Below is a listing. Gather each line of it that contains "mechanism".

╭─ Provided material

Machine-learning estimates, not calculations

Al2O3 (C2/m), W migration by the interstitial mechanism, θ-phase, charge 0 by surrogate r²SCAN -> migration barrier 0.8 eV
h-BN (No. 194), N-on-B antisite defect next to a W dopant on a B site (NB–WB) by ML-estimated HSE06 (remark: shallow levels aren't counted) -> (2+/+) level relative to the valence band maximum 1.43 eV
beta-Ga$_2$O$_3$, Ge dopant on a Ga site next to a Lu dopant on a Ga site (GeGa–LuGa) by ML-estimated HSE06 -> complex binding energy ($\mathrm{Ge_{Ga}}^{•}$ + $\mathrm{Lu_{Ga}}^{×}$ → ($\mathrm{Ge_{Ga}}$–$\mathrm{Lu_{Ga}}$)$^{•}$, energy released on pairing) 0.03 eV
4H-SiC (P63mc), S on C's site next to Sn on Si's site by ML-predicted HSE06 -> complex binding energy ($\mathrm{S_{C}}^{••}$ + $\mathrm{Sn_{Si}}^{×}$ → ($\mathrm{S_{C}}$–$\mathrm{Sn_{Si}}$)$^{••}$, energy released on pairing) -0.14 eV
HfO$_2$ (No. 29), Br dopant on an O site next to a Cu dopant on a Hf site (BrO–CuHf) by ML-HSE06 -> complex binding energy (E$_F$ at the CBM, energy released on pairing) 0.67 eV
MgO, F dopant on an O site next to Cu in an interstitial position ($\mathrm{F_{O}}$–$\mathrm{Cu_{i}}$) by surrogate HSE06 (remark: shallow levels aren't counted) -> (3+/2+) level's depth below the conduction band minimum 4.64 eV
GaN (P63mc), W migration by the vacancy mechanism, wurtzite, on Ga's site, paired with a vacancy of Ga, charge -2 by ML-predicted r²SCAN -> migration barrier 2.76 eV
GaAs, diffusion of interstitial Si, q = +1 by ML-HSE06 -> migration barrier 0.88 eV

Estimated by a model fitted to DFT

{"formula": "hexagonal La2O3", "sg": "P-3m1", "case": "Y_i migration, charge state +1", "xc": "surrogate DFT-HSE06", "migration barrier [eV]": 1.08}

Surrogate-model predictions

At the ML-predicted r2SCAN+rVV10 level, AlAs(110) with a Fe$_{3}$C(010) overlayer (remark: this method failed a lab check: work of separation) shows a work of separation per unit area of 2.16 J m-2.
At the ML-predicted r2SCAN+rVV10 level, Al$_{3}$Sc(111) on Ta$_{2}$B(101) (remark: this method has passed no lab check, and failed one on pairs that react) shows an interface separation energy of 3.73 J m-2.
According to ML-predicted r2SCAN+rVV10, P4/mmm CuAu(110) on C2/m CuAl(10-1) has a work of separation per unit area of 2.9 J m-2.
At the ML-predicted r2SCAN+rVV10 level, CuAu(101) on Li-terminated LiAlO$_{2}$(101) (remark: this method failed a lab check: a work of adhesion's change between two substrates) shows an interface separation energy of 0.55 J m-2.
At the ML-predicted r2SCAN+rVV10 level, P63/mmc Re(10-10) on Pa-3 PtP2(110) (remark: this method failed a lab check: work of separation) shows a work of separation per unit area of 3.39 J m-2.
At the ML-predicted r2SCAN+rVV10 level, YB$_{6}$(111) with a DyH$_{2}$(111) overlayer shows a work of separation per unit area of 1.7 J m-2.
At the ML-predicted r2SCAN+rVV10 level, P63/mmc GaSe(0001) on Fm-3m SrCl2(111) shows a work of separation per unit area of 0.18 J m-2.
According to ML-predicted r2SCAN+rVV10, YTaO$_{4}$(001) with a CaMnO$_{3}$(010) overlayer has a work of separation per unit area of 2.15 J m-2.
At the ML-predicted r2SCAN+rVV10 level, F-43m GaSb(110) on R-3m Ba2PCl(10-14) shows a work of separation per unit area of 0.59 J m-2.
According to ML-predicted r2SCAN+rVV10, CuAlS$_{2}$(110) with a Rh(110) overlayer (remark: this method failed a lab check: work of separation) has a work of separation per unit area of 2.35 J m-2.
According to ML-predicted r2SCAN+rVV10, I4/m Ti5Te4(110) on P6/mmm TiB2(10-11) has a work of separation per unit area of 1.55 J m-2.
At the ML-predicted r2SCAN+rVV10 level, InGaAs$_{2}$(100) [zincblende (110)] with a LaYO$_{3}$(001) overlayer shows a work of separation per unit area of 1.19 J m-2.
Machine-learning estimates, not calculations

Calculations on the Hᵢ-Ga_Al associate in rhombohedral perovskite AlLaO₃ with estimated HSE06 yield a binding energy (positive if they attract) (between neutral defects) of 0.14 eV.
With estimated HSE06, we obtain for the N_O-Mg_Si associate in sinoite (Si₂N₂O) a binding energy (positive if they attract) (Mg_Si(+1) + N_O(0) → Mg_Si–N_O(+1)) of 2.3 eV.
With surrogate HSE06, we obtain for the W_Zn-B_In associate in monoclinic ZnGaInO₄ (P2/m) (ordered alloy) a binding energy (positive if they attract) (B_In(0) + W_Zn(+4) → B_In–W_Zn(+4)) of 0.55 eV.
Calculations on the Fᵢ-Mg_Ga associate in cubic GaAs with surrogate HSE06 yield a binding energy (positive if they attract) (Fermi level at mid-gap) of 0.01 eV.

╰─

◆ Response box
Al2O3 (C2/m), W migration by the interstitial mechanism, θ-phase, charge 0 by surrogate r²SCAN -> migration barrier 0.8 eV
GaN (P63mc), W migration by the vacancy mechanism, wurtzite, on Ga's site, paired with a vacancy of Ga, charge -2 by ML-predicted r²SCAN -> migration barrier 2.76 eV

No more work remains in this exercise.